# TASK TO COMPLETE:
Start at the line containing "group C2/m, no. 12)" and transcribe every line exactly through the end of the records below, and only those lines.

┏━━

Computed values

Ba2SrIn2As4 (C2/m, No. 12) by PET-OMat-S (machine-learned potential) → Hill shear modulus 15.91 GPa, Young's modulus (Voigt–Reuss–Hill average) 41.37 GPa, ν (Hill average) 0.300, vL (polycrystal) 3.247 km/s, transverse sound velocity vt of the polycrystalline aggregate 1.735 km/s, Debye temperature from elastic wave velocities 183.4 K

DFT results

## In$_{2}$ZnCl$_{4}$ (space group C2/m, no. 12)
LDA results
softest optical mode frequency at q = 0 (negative if unstable): 40.37 cm⁻¹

┗━━

# TASK SOLUTION:
## In$_{2}$ZnCl$_{4}$ (space group C2/m, no. 12)
LDA results
softest optical mode frequency at q = 0 (negative if unstable): 40.37 cm⁻¹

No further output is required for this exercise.